- WORK ORDER
In the listing below, start your output at the line with "With ML-r²SCAN+rVV10, we obtain for the hexagonal" and end it after the line with "Calculations on Pca21", copying every line exactly.

= Beginning of Section =

Predictions of a model fitted to DFT for possibly hypothetical materials (not simulated directly).

With ML-r²SCAN+rVV10, we obtain for the BaS(100)/Ba3P2O8(0001) interface (remark: this method failed a lab check) a work of separation (WoS) of 0.45 J m-2.
With ML-r²SCAN+rVV10, we obtain for the hexagonal BN(0001)/Se(10-10) interface (remark: this method failed a lab check) a work of separation (WoS) of 0.28 J m-2.
With ML-r²SCAN+rVV10, we obtain for the Y2O3(110)/Bi2TeO5(100) interface (remark: this method failed a lab check) a work of separation (WoS) of 1.07 J m-2.
Calculations on Pca21 PtGeSe(010) on I-43m Ca4Al6O13(100) with ML-r²SCAN+rVV10 (remark: this method failed a lab check) yield a work of separation (WoS) of 0.45 J m-2.
With ML-r²SCAN+rVV10, we obtain for the Ba3SnO(110)/tetragonal GeO2(110) interface, coincidence cell 3 (remark: this method failed a lab check) a work of separation (WoS) of 1.47 J m-2.
Calculations on the AlAs(110)/triclinic HfZrO4(001) [baddeleyite (001)] interface, coincidence cell 2 with ML-r²SCAN+rVV10 (remark: this method failed a lab check) yield a work of separation (WoS) of 1.26 J m-2.
With ML-r²SCAN+rVV10, we obtain for the YSF(0001)/MgF2(101) interface, coincidence cell 2 (remark: this method failed a lab check) a work of separation (WoS) of 1.10 J m-2.
Calculations on the V3B2(100)/Co2AlSi2(0001) interface with ML-r²SCAN+rVV10 (remark: this method failed a lab check) yield a work of separation (WoS) of 4.47 J m-2.
With ML-r²SCAN+rVV10, we obtain for the AuZn(110)/PtS(101) interface (remark: this method failed a lab check) a work of separation (WoS) of 1.68 J m-2.
Calculations on P-3m1 ZrS2(0001) on C2/m Zn2V2O7(021) with ML-r²SCAN+rVV10 (remark: this method failed a lab check) yield a work of separation (WoS) of 0.28 J m-2.
Calculations on the LiOH(001)/tetragonal HfO2(101) interface with ML-r²SCAN+rVV10 (remark: this method failed a lab check) yield a work of separation (WoS) of 0.59 J m-2.
With ML-r²SCAN+rVV10, we obtain for Pm-3m RuAl(100) on I41/amd Mo2N(101) (remark: this method failed a lab check) a work of separation (WoS) of 6.46 J m-2.
Calculations on the Pt(100)/Ru7B3(10-10) interface, coincidence cell 2 with ML-r²SCAN+rVV10 (remark: this method failed a lab check) yield a work of separation (WoS) of 4.91 J m-2.
With ML-r²SCAN+rVV10, we obtain for the ScRh3(100)/LiRhO2(0001) interface (remark: this method failed a lab check) a work of separation (WoS) of 1.53 J m-2.
Calculations on the Ni(110)/OsAl2(001) interface with ML-r²SCAN+rVV10 (remark: this method failed a lab check) yield a work of separation (WoS) of 4.16 J m-2.
Calculations on the In(110)/PbS(110) interface with ML-r²SCAN+rVV10 (remark: this method failed a lab check) yield a work of separation (WoS) of 0.68 J m-2.
Calculations on the Al(111)/ZrTe(10-10) interface with ML-r²SCAN+rVV10 (remark: this method failed a lab check) yield a work of separation (WoS) of 0.72 J m-2.
With ML-r²SCAN+rVV10, we obtain for the PtTe2(0001)/Ti2AlC(0001) interface (remark: this method failed a lab check) a work of separation (WoS) of 2.53 J m-2.
Calculations on the Ti(10-11)/ThTe(110) interface with ML-r²SCAN+rVV10 (remark: this method failed a lab check) yield a work of separation (WoS) of 2.58 J m-2.
With ML-r²SCAN+rVV10, we obtain for the CoF2(100)/chalcopyrite MgSnSb2(100) interface (remark: this method failed a lab check) a work of separation (WoS) of 0.96 J m-2.
Calculations on P42/mnm MgF2(110) on Fd-3m Ge(111) with ML-r²SCAN+rVV10 (remark: this method failed a lab check) yield a work of separation (WoS) of 0.50 J m-2.
With ML-r²SCAN+rVV10, we obtain for P63/mmc Nb2GaC(0001) on P42/mnm SnO2(100) (remark: this method failed a lab check) a work of separation (WoS) of 4.49 J m-2.
With ML-r²SCAN+rVV10, we obtain for the YF3(101)/Sr3GeO(100) interface (remark: this method failed a lab check) a work of separation (WoS) of 0.90 J m-2.
With ML-r²SCAN+rVV10, we obtain for P21/c Ba3P14(010) on R3m InSe(0001) (remark: this method failed a lab check) a work of separation (WoS) of 0.16 J m-2.
With ML-r²SCAN+rVV10, we obtain for the SrHg(100)/MgO(100) interface (remark: this method failed a lab check) a work of separation (WoS) of 0.45 J m-2.
With ML-r²SCAN+rVV10, we obtain for the Cr2GaC(10-10) (P6_3/mmc)/cubic CdS(111)A interface (remark: this method failed a lab check) a work of separation (WoS) of 0.99 J m-2.
With ML-r²SCAN+rVV10, we obtain for the MgCl2(0001)/CaTiO3(010) interface, coincidence cell 3 (remark: this method failed a lab check) a work of separation (WoS) of 0.32 J m-2.
With ML-r²SCAN+rVV10, we obtain for the TiH2(112)/MoO3(100) interface (remark: this method failed a lab check) a work of separation (WoS) of 2.33 J m-2.
With ML-r²SCAN+rVV10, we obtain for the InN(0001)B/AgAlTe2(101) interface (remark: this method failed a lab check) a work of separation (WoS) of 1.45 J m-2.
Calculations on the Ir3Si(001)/tetragonal BaTiO3(210) interface with ML-r²SCAN+rVV10 (remark: this method failed a lab check) yield a work of separation (WoS) of 1.81 J m-2.
Calculations on the SiC(110) (F-43m)/Ba2MgWO6(110) interface, coincidence cell 3 with ML-r²SCAN+rVV10 (remark: this method failed a lab check) yield a work of separation (WoS) of 1.73 J m-2.
With ML-r²SCAN+rVV10, we obtain for Fm-3m NaBr(100) on P-6m2 WC(10-10), fit 3 (remark: this method failed a lab check) a work of separation (WoS) of 0.36 J m-2.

= End of Section =

- TASK SOLUTION
With ML-r²SCAN+rVV10, we obtain for the hexagonal BN(0001)/Se(10-10) interface (remark: this method failed a lab check) a work of separation (WoS) of 0.28 J m-2.
With ML-r²SCAN+rVV10, we obtain for the Y2O3(110)/Bi2TeO5(100) interface (remark: this method failed a lab check) a work of separation (WoS) of 1.07 J m-2.
Calculations on Pca21 PtGeSe(010) on I-43m Ca4Al6O13(100) with ML-r²SCAN+rVV10 (remark: this method failed a lab check) yield a work of separation (WoS) of 0.45 J m-2.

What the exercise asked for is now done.